◆ **Task statement**: Every entry needs to be reproduced exactly.

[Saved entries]

※ ※ ※

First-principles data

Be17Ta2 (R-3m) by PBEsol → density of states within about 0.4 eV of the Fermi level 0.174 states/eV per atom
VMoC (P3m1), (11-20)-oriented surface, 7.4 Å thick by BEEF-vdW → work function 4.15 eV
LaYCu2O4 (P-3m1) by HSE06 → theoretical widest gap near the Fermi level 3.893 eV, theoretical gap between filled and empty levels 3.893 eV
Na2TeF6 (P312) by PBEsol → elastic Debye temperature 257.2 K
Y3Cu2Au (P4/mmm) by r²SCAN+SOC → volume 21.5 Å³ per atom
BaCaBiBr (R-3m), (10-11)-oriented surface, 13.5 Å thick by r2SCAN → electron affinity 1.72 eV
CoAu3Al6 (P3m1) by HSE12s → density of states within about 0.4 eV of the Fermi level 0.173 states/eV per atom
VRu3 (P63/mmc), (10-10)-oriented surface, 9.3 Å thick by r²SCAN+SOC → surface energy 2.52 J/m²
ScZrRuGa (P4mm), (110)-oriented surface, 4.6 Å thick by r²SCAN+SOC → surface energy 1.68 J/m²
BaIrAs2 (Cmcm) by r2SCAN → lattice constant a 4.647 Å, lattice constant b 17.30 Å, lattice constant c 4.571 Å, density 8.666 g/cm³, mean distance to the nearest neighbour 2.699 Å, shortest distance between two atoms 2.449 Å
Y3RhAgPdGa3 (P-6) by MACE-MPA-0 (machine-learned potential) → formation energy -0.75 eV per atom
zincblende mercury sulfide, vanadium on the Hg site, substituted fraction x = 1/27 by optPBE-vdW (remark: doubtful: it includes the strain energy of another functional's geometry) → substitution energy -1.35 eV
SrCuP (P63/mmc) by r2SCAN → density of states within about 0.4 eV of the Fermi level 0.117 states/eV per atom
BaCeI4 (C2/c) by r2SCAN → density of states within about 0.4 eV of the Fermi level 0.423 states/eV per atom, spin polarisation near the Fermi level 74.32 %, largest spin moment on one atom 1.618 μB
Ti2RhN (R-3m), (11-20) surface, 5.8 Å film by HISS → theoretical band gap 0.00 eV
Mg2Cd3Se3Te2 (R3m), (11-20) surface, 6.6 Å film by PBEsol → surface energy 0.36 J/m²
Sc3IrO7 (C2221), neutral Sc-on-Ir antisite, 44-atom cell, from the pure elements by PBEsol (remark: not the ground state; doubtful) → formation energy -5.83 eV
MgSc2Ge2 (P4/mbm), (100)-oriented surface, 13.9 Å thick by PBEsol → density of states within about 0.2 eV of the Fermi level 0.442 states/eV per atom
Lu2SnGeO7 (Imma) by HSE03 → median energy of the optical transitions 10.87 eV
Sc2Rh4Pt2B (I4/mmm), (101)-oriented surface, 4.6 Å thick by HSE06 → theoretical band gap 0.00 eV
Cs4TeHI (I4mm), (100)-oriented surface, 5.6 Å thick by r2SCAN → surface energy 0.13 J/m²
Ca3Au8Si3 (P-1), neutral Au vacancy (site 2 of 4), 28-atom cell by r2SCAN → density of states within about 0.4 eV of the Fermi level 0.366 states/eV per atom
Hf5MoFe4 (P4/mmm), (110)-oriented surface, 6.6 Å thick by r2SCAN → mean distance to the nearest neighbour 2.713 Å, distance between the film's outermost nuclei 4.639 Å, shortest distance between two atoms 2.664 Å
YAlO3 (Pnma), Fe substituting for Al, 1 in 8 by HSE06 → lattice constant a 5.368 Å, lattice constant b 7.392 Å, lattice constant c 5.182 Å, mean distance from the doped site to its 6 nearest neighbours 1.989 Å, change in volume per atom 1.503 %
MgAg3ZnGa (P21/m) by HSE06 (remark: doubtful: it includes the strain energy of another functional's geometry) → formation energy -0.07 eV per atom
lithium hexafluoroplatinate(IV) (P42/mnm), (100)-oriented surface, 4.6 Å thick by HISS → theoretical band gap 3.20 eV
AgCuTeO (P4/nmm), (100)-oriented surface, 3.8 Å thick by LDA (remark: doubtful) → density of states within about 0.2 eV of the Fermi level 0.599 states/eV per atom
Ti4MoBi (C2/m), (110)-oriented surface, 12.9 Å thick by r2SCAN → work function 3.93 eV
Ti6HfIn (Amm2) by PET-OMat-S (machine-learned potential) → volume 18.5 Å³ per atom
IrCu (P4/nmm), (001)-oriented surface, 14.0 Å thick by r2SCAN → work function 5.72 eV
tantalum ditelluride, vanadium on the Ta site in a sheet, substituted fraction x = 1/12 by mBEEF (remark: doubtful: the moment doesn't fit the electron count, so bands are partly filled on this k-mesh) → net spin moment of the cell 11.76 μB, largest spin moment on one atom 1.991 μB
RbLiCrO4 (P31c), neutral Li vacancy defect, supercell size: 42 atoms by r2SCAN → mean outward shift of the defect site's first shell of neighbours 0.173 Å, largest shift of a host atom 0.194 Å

※ ※ ※

◆ **Solution to the problem**:
First-principles data

Be17Ta2 (R-3m) by PBEsol → density of states within about 0.4 eV of the Fermi level 0.174 states/eV per atom
VMoC (P3m1), (11-20)-oriented surface, 7.4 Å thick by BEEF-vdW → work function 4.15 eV
LaYCu2O4 (P-3m1) by HSE06 → theoretical widest gap near the Fermi level 3.893 eV, theoretical gap between filled and empty levels 3.893 eV
Na2TeF6 (P312) by PBEsol → elastic Debye temperature 257.2 K
Y3Cu2Au (P4/mmm) by r²SCAN+SOC → volume 21.5 Å³ per atom
BaCaBiBr (R-3m), (10-11)-oriented surface, 13.5 Å thick by r2SCAN → electron affinity 1.72 eV
CoAu3Al6 (P3m1) by HSE12s → density of states within about 0.4 eV of the Fermi level 0.173 states/eV per atom
VRu3 (P63/mmc), (10-10)-oriented surface, 9.3 Å thick by r²SCAN+SOC → surface energy 2.52 J/m²
ScZrRuGa (P4mm), (110)-oriented surface, 4.6 Å thick by r²SCAN+SOC → surface energy 1.68 J/m²
BaIrAs2 (Cmcm) by r2SCAN → lattice constant a 4.647 Å, lattice constant b 17.30 Å, lattice constant c 4.571 Å, density 8.666 g/cm³, mean distance to the nearest neighbour 2.699 Å, shortest distance between two atoms 2.449 Å
Y3RhAgPdGa3 (P-6) by MACE-MPA-0 (machine-learned potential) → formation energy -0.75 eV per atom
zincblende mercury sulfide, vanadium on the Hg site, substituted fraction x = 1/27 by optPBE-vdW (remark: doubtful: it includes the strain energy of another functional's geometry) → substitution energy -1.35 eV
SrCuP (P63/mmc) by r2SCAN → density of states within about 0.4 eV of the Fermi level 0.117 states/eV per atom
BaCeI4 (C2/c) by r2SCAN → density of states within about 0.4 eV of the Fermi level 0.423 states/eV per atom, spin polarisation near the Fermi level 74.32 %, largest spin moment on one atom 1.618 μB
Ti2RhN (R-3m), (11-20) surface, 5.8 Å film by HISS → theoretical band gap 0.00 eV
Mg2Cd3Se3Te2 (R3m), (11-20) surface, 6.6 Å film by PBEsol → surface energy 0.36 J/m²
Sc3IrO7 (C2221), neutral Sc-on-Ir antisite, 44-atom cell, from the pure elements by PBEsol (remark: not the ground state; doubtful) → formation energy -5.83 eV
MgSc2Ge2 (P4/mbm), (100)-oriented surface, 13.9 Å thick by PBEsol → density of states within about 0.2 eV of the Fermi level 0.442 states/eV per atom
Lu2SnGeO7 (Imma) by HSE03 → median energy of the optical transitions 10.87 eV
Sc2Rh4Pt2B (I4/mmm), (101)-oriented surface, 4.6 Å thick by HSE06 → theoretical band gap 0.00 eV
Cs4TeHI (I4mm), (100)-oriented surface, 5.6 Å thick by r2SCAN → surface energy 0.13 J/m²
Ca3Au8Si3 (P-1), neutral Au vacancy (site 2 of 4), 28-atom cell by r2SCAN → density of states within about 0.4 eV of the Fermi level 0.366 states/eV per atom
Hf5MoFe4 (P4/mmm), (110)-oriented surface, 6.6 Å thick by r2SCAN → mean distance to the nearest neighbour 2.713 Å, distance between the film's outermost nuclei 4.639 Å, shortest distance between two atoms 2.664 Å
YAlO3 (Pnma), Fe substituting for Al, 1 in 8 by HSE06 → lattice constant a 5.368 Å, lattice constant b 7.392 Å, lattice constant c 5.182 Å, mean distance from the doped site to its 6 nearest neighbours 1.989 Å, change in volume per atom 1.503 %
MgAg3ZnGa (P21/m) by HSE06 (remark: doubtful: it includes the strain energy of another functional's geometry) → formation energy -0.07 eV per atom
lithium hexafluoroplatinate(IV) (P42/mnm), (100)-oriented surface, 4.6 Å thick by HISS → theoretical band gap 3.20 eV
AgCuTeO (P4/nmm), (100)-oriented surface, 3.8 Å thick by LDA (remark: doubtful) → density of states within about 0.2 eV of the Fermi level 0.599 states/eV per atom
Ti4MoBi (C2/m), (110)-oriented surface, 12.9 Å thick by r2SCAN → work function 3.93 eV
Ti6HfIn (Amm2) by PET-OMat-S (machine-learned potential) → volume 18.5 Å³ per atom
IrCu (P4/nmm), (001)-oriented surface, 14.0 Å thick by r2SCAN → work function 5.72 eV
tantalum ditelluride, vanadium on the Ta site in a sheet, substituted fraction x = 1/12 by mBEEF (remark: doubtful: the moment doesn't fit the electron count, so bands are partly filled on this k-mesh) → net spin moment of the cell 11.76 μB, largest spin moment on one atom 1.991 μB
RbLiCrO4 (P31c), neutral Li vacancy defect, supercell size: 42 atoms by r2SCAN → mean outward shift of the defect site's first shell of neighbours 0.173 Å, largest shift of a host atom 0.194 Å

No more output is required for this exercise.